=== YOUR TASK ===
Send back the records in full, character for character.

........

Predictions of a model fitted to DFT (not first-principles results):

Compound; Symmetry; Method; Rigidity modulus [GPa]
monoclinic Sr6SSe5; C2/m, no. 12; ML-r²SCAN+rVV10; 32
rhombohedral Mn2Al5Cu3Ni25Hg5Te40; R3m, no. 160; ML-r2SCAN; 24
trigonal LiY3Zr4Sb2Te2O24; P-3, no. 147; ML-r2SCAN; 62
tetragonal Mg4CuPd3B4N4; P4/mmm, no. 123; ML-r2SCAN; 86
triclinic Sr16CrSi7O32; P1, no. 1; ML-r2SCAN; 46
In2Nb4N3; P-6m2; ML-PBEsol; 99
monoclinic CHI3; Cm, no. 8; ML-r²SCAN+rVV10; 4.9
tetragonal CrMnAsF; P4_2/nmc, no. 137; ML-r²SCAN+rVV10; 26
{"formula": "trigonal La₂O₃(0001)/tetragonal CdZnTe₂(100) [zincblende (110)], coincidence cell 2", "xc": "ML-r2SCAN+rVV10", "remark": "this method failed a lab check", "work of separation [J/m2]": 0.47}
{"formula": "Pm-3m TiIr3(110) on Fm-3m Cu(100)", "xc": "ML-r2SCAN+rVV10", "remark": "this method failed a lab check", "work of separation [J/m2]": 3.97}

* Bi11Al3MgHf6Gd [P-1]: ML-r²SCAN bulk modulus 65 GPa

# Approximate values from a learned model (not simulated directly)

With ML-r²SCAN+rVV10, we obtain for hafnium scandium molybdenum arsenide (Hf3Sc10MoAs13) [Cm] a predicted band gap of 0.00 eV.
With ML-r²SCAN, we obtain for AuGaAl intermetallic [P42/mmc] a predicted band gap of 0.00 eV.
With ML-r²SCAN, we obtain for Y3FeAu intermetallic [C2/m] a predicted band gap of 0.00 eV.
With ML-r²SCAN, we obtain for MgMo4Co5 [P4/mmm] a predicted band gap of 0.00 eV.
Calculations on RbBa3O2 [P21/m] with ML-r²SCAN yield a predicted band gap of 0.00 eV.
With ML-r²SCAN, we obtain for Co3FePd2 intermetallic [P4mm] a predicted band gap of 0.00 eV.
Calculations on Ge2HgIn2S5 [C2] with ML-r²SCAN yield a predicted band gap of 1.28 eV.
With ML-r²SCAN, we obtain for Y2Pt3CuSn4 intermetallic [P-4m2] a predicted band gap of 0.00 eV.
With ML-r²SCAN, we obtain for CsClF4 [C2/c] a predicted band gap of 4.07 eV.
Calculations on strontium copper magnesium fluoride (Sr2Cu3MgF14) [P-1] with ML-r²SCAN yield a predicted band gap of 0.08 eV.
Calculations on ZnGa14Fe2Ir3 intermetallic [P4332] with ML-r²SCAN yield a predicted band gap of 0.00 eV.
With ML-r²SCAN+rVV10, we obtain for Tl8Nb3SBr13 [P21/c] a predicted band gap of 0.95 eV.
Calculations on CaSr3GeN4 [P-1] with ML-r²SCAN yield a predicted band gap of 1.63 eV.
Calculations on K3Bi7O9Se3 [P63] with ML-r²SCAN yield a predicted band gap of 2.06 eV.
With ML-r²SCAN, we obtain for yttrium aluminum nitride (YAl4N5) [Cmc21] a predicted band gap of 3.07 eV.
With ML-r²SCAN, we obtain for AuAsO3 [Pnna] a predicted band gap of 1.07 eV.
Estimates, from a fitted model

Columns: ML-estimated elastic stiffness constant C11 [GPa]; ML-estimated volume per atom [Å³ per atom]
hexagonal Al0.89Ga0.6B1.4 (P6/mmm): 340, 10.85
ErZn7Fe3: 170, 14.80
tetragonal ScTaO4 (P4_2/mnm): 280, 11.70
TbNi9Ge4: 230, 12.96
Ca3GdH3Cl6: 70, 20.2
Cr3Ho0.03Ir0.97: 370, 12.89
Zn0.33Ni0.67O: 280, 9.46
Al0.03Fe0.97F2: 130, 12.11
Zn0.74Fe0.18Mg0.08BAlO4: 300, 9.07
Ti(MoS4)2: 66, 22.5
Sr2SbP4RhO16: 110, 13.22
LaSb5: 90, 30.2
RbRu3Rh: 210, 18.89
Sc0.98Mg0.0075Co0.0025Sr0.01CO3: 240, 11.41
Ag0.25Na0.75F: 90, 13.27
cubic Nb0.4Mo0.6 (Im-3m): 390, 16.36
ordered Cs0.5Rb0.5Cl: 37, 35.8
F3.4I1.6Sn3: 37, 24.7
Ga10.63Co2.29Ir0.05: 160, 15.64
Bi0.11In0.89: 50, 27.0
ErNbO4: 270, 12.15
Zr(TeO4)2: 260, 12.31
CaHF: 110, 13.22
Fe0.76Zn0.24: 170, 12.50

........

=== OUTPUT OF THE TASK ===
Predictions of a model fitted to DFT (not first-principles results):

Compound; Symmetry; Method; Rigidity modulus [GPa]
monoclinic Sr6SSe5; C2/m, no. 12; ML-r²SCAN+rVV10; 32
rhombohedral Mn2Al5Cu3Ni25Hg5Te40; R3m, no. 160; ML-r2SCAN; 24
trigonal LiY3Zr4Sb2Te2O24; P-3, no. 147; ML-r2SCAN; 62
tetragonal Mg4CuPd3B4N4; P4/mmm, no. 123; ML-r2SCAN; 86
triclinic Sr16CrSi7O32; P1, no. 1; ML-r2SCAN; 46
In2Nb4N3; P-6m2; ML-PBEsol; 99
monoclinic CHI3; Cm, no. 8; ML-r²SCAN+rVV10; 4.9
tetragonal CrMnAsF; P4_2/nmc, no. 137; ML-r²SCAN+rVV10; 26
{"formula": "trigonal La₂O₃(0001)/tetragonal CdZnTe₂(100) [zincblende (110)], coincidence cell 2", "xc": "ML-r2SCAN+rVV10", "remark": "this method failed a lab check", "work of separation [J/m2]": 0.47}
{"formula": "Pm-3m TiIr3(110) on Fm-3m Cu(100)", "xc": "ML-r2SCAN+rVV10", "remark": "this method failed a lab check", "work of separation [J/m2]": 3.97}

* Bi11Al3MgHf6Gd [P-1]: ML-r²SCAN bulk modulus 65 GPa

# Approximate values from a learned model (not simulated directly)

With ML-r²SCAN+rVV10, we obtain for hafnium scandium molybdenum arsenide (Hf3Sc10MoAs13) [Cm] a predicted band gap of 0.00 eV.
With ML-r²SCAN, we obtain for AuGaAl intermetallic [P42/mmc] a predicted band gap of 0.00 eV.
With ML-r²SCAN, we obtain for Y3FeAu intermetallic [C2/m] a predicted band gap of 0.00 eV.
With ML-r²SCAN, we obtain for MgMo4Co5 [P4/mmm] a predicted band gap of 0.00 eV.
Calculations on RbBa3O2 [P21/m] with ML-r²SCAN yield a predicted band gap of 0.00 eV.
With ML-r²SCAN, we obtain for Co3FePd2 intermetallic [P4mm] a predicted band gap of 0.00 eV.
Calculations on Ge2HgIn2S5 [C2] with ML-r²SCAN yield a predicted band gap of 1.28 eV.
With ML-r²SCAN, we obtain for Y2Pt3CuSn4 intermetallic [P-4m2] a predicted band gap of 0.00 eV.
With ML-r²SCAN, we obtain for CsClF4 [C2/c] a predicted band gap of 4.07 eV.
Calculations on strontium copper magnesium fluoride (Sr2Cu3MgF14) [P-1] with ML-r²SCAN yield a predicted band gap of 0.08 eV.
Calculations on ZnGa14Fe2Ir3 intermetallic [P4332] with ML-r²SCAN yield a predicted band gap of 0.00 eV.
With ML-r²SCAN+rVV10, we obtain for Tl8Nb3SBr13 [P21/c] a predicted band gap of 0.95 eV.
Calculations on CaSr3GeN4 [P-1] with ML-r²SCAN yield a predicted band gap of 1.63 eV.
Calculations on K3Bi7O9Se3 [P63] with ML-r²SCAN yield a predicted band gap of 2.06 eV.
With ML-r²SCAN, we obtain for yttrium aluminum nitride (YAl4N5) [Cmc21] a predicted band gap of 3.07 eV.
With ML-r²SCAN, we obtain for AuAsO3 [Pnna] a predicted band gap of 1.07 eV.
Estimates, from a fitted model

Columns: ML-estimated elastic stiffness constant C11 [GPa]; ML-estimated volume per atom [Å³ per atom]
hexagonal Al0.89Ga0.6B1.4 (P6/mmm): 340, 10.85
ErZn7Fe3: 170, 14.80
tetragonal ScTaO4 (P4_2/mnm): 280, 11.70
TbNi9Ge4: 230, 12.96
Ca3GdH3Cl6: 70, 20.2
Cr3Ho0.03Ir0.97: 370, 12.89
Zn0.33Ni0.67O: 280, 9.46
Al0.03Fe0.97F2: 130, 12.11
Zn0.74Fe0.18Mg0.08BAlO4: 300, 9.07
Ti(MoS4)2: 66, 22.5
Sr2SbP4RhO16: 110, 13.22
LaSb5: 90, 30.2
RbRu3Rh: 210, 18.89
Sc0.98Mg0.0075Co0.0025Sr0.01CO3: 240, 11.41
Ag0.25Na0.75F: 90, 13.27
cubic Nb0.4Mo0.6 (Im-3m): 390, 16.36
ordered Cs0.5Rb0.5Cl: 37, 35.8
F3.4I1.6Sn3: 37, 24.7
Ga10.63Co2.29Ir0.05: 160, 15.64
Bi0.11In0.89: 50, 27.0
ErNbO4: 270, 12.15
Zr(TeO4)2: 260, 12.31
CaHF: 110, 13.22
Fe0.76Zn0.24: 170, 12.50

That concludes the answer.